> THE TASK
Which lines of the data below contain "refraction"? Please show them all.

● ● ● ● ●

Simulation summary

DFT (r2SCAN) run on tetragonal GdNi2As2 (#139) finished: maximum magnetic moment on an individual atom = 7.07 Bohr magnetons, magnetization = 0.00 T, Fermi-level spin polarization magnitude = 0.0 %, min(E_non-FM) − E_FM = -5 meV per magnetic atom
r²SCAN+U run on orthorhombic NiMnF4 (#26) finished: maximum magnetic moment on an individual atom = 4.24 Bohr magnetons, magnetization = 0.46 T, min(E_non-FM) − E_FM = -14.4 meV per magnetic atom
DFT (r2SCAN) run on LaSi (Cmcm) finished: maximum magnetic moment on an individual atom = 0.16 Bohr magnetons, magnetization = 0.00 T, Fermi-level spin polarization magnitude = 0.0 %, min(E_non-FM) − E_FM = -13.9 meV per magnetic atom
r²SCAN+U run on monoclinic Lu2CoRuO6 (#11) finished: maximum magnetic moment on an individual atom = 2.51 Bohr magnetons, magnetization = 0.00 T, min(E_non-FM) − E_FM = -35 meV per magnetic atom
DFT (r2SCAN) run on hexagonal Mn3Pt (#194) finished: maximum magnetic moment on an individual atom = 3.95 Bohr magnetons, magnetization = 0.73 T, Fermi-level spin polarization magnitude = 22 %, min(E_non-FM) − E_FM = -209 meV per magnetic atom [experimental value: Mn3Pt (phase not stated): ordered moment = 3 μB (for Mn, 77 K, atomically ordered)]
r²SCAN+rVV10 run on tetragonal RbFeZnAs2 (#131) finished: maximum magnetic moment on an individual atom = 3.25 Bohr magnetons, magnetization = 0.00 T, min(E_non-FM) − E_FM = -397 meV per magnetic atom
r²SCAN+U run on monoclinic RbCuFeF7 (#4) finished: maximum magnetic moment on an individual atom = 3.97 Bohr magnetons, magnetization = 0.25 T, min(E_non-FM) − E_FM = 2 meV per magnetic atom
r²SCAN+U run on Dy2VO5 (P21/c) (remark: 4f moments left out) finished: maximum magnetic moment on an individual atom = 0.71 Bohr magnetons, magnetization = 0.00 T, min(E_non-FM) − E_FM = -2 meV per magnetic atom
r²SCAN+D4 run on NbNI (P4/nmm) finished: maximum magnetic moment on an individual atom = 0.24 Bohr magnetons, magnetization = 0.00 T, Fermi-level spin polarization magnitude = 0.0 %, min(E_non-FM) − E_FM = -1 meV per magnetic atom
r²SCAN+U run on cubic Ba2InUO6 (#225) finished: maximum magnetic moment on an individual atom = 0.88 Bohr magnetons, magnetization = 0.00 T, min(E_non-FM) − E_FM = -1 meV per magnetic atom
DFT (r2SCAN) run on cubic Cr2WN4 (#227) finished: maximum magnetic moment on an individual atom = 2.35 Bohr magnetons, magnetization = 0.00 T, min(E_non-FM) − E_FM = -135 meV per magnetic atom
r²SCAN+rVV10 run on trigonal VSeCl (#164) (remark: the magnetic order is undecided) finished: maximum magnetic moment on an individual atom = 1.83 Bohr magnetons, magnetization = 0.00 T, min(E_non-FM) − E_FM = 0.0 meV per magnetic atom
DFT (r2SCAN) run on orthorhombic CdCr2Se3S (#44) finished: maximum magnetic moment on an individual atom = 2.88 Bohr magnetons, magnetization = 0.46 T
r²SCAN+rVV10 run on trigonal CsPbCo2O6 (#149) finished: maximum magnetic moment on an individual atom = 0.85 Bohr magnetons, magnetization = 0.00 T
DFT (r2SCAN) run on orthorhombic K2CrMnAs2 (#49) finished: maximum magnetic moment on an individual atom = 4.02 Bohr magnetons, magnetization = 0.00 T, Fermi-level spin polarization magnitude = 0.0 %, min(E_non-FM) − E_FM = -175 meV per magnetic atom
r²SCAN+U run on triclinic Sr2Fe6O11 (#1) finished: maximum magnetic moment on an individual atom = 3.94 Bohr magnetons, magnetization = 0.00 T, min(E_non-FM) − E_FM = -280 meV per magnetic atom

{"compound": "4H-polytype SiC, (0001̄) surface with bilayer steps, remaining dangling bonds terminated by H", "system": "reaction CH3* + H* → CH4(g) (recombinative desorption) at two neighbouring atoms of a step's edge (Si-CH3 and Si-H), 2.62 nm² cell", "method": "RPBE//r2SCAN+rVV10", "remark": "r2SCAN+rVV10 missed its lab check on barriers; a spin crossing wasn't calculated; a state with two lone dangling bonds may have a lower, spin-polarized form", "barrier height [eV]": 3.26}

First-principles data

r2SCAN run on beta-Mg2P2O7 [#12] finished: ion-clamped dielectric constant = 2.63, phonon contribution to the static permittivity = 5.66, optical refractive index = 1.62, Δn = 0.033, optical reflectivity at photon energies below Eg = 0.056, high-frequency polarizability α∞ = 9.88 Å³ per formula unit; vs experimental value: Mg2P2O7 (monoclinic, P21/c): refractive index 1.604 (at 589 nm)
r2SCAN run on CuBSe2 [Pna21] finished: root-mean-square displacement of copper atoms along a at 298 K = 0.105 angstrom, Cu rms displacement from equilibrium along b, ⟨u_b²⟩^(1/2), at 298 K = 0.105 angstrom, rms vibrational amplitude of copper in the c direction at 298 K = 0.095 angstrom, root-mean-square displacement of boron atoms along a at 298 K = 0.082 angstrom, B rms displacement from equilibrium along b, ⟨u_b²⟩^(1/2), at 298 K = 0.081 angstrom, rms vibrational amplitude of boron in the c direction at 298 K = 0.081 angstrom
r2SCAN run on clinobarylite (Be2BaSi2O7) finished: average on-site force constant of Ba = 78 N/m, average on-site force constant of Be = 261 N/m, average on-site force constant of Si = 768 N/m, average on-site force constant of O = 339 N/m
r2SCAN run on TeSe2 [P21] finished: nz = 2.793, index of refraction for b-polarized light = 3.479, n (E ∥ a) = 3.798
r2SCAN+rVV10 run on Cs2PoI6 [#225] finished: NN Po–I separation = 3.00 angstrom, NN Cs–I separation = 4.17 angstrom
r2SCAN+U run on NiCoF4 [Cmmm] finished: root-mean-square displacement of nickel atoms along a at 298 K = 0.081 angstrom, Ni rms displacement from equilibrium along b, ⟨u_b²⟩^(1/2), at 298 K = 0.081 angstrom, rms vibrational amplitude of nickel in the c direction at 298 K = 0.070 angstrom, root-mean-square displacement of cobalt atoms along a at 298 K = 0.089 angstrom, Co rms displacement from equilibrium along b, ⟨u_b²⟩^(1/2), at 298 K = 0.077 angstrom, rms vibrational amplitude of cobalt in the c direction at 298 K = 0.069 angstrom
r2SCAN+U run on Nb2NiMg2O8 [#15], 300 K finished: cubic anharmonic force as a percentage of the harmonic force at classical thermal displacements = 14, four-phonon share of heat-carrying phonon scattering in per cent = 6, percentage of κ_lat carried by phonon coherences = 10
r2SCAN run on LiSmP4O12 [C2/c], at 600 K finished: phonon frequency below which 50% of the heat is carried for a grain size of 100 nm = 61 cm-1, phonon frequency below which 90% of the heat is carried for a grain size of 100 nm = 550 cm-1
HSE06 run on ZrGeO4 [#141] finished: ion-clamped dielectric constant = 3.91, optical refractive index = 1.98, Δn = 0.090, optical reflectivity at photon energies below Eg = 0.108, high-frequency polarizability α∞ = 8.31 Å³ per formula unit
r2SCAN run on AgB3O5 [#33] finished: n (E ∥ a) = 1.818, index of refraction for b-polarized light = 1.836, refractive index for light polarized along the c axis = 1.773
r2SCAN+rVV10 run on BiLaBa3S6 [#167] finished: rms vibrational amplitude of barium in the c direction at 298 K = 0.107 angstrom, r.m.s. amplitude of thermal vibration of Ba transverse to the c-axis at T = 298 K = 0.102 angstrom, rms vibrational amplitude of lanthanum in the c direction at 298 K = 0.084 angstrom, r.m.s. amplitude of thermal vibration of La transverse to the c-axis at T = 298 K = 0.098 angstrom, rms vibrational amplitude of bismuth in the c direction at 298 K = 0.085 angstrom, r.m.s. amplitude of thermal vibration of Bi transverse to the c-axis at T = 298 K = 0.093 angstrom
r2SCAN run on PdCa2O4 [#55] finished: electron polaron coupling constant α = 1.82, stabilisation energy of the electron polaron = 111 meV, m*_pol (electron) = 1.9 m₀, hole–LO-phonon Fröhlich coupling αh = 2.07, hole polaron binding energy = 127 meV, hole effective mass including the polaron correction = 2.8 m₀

● ● ● ● ●

> TASK RESPONSE
r2SCAN run on TeSe2 [P21] finished: nz = 2.793, index of refraction for b-polarized light = 3.479, n (E ∥ a) = 3.798
r2SCAN run on AgB3O5 [#33] finished: n (E ∥ a) = 1.818, index of refraction for b-polarized light = 1.836, refractive index for light polarized along the c axis = 1.773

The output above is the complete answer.